- Problem to solve -
What you return should be exactly the lines from the one containing "CsK2Sb (Fm-3m), Sn" down to the final line of the listing, with nothing else.
##### Stored data #####
Output of a DFT surrogate for materials that may not exist (not calculations)

amorphous Bi75Si25 oxide / ML-r²SCAN with HSE06's shift (remark: a learned potential made the glass; this method failed a lab check) / estimated optical band gap E_g from the Tauc plot 3.52 eV
InGa14SnO24 (P1, #1) / ML-r2SCAN / compression modulus 178 GPa
stack with a mixed oxide of gadolinium (75%) and thallium (25%) between amorphous SiO2 and amorphous HfO2 / ML-r2SCAN (remark: a learned potential made the glass; this method failed a lab check; the HfO2 is largely crystalline) / ΔV_th -0.635 V
Y2NiCoO6 (R-3, #148) / ML-r²SCAN+rVV10 / compression modulus 194 GPa
Si–Zr–O–N glass (33.4 at.% Si, 1.8 at.% Zr, 53.8 at.% O and 11 at.% N) / ML-r2SCAN (remark: a learned potential made the glass) / static relative permittivity ε_r 4.90
Cr3Ga3Ir3Rh3O23 (P42nm), Ga and Rh on each other's sites, charge: 0 / ML-r2SCAN / energy required to interchange two atoms on nearby lattice sites -0.09 eV
C20H18F4N2NiO6 (P-1, #2) / ML-r²SCAN+rVV10 / hole mass 15.8 mₑ
film of Co(0001) on NaF(001) (rock salt type) / ML-r²SCAN+rVV10 (remark: this method failed a lab check) / reversible work per unit area to separate the interface into two free surfaces 0.39 J/m2
Ce13InGa16Ru7 (Fm-3m, #225), neutral vacancy on the Ce sublattice (V_{Ce}), Ce-rich / ML-r2SCAN / E_f 2.34 eV
Rh2MnSi (I4/mmm) / ML-HSE06 / estimated band gap 0.00 eV
BeMn2WO6 (R3, #146) / ML-r²SCAN+U+rVV10 / formation energy per atom -2.28 eV/atom
CaIrGaSn (C2/m, #12) / ML-r2SCAN / estimated band gap 0.00 eV
Ba2VSe4 (Pnma), (210) surface / ML-r2SCAN / ionization energy 4.11 eV
CsK2Sb (Fm-3m), Sn on Sb's site / ML-r²SCAN+rVV10 with HSE06 band edges (remark: further charges may be stable) / (0/−1) defect level above the top of the valence band 1.13 eV
InxGa1−xAs (x = 0.625)/AlAs1−xSbx (x = 0.4375) heterostructure on In0.375Al0.625As(001) / ML-HSE06+SOC (remark: this method failed a lab check) / hole barrier from In0.625Ga0.375As into AlAs0.5625Sb0.4375 0.10 eV
ordered GaSb0.5As0.5 (P-4m2, #115), As interstitial (As_{i}) / ML-r²SCAN+rVV10 with HSE06 band edges (remark: further charges may be stable) / (0/−1) defect level above the top of the valence band 0.34 eV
#####
- Answer area -
CsK2Sb (Fm-3m), Sn on Sb's site / ML-r²SCAN+rVV10 with HSE06 band edges (remark: further charges may be stable) / (0/−1) defect level above the top of the valence band 1.13 eV
InxGa1−xAs (x = 0.625)/AlAs1−xSbx (x = 0.4375) heterostructure on In0.375Al0.625As(001) / ML-HSE06+SOC (remark: this method failed a lab check) / hole barrier from In0.625Ga0.375As into AlAs0.5625Sb0.4375 0.10 eV
ordered GaSb0.5As0.5 (P-4m2, #115), As interstitial (As_{i}) / ML-r²SCAN+rVV10 with HSE06 band edges (remark: further charges may be stable) / (0/−1) defect level above the top of the valence band 0.34 eV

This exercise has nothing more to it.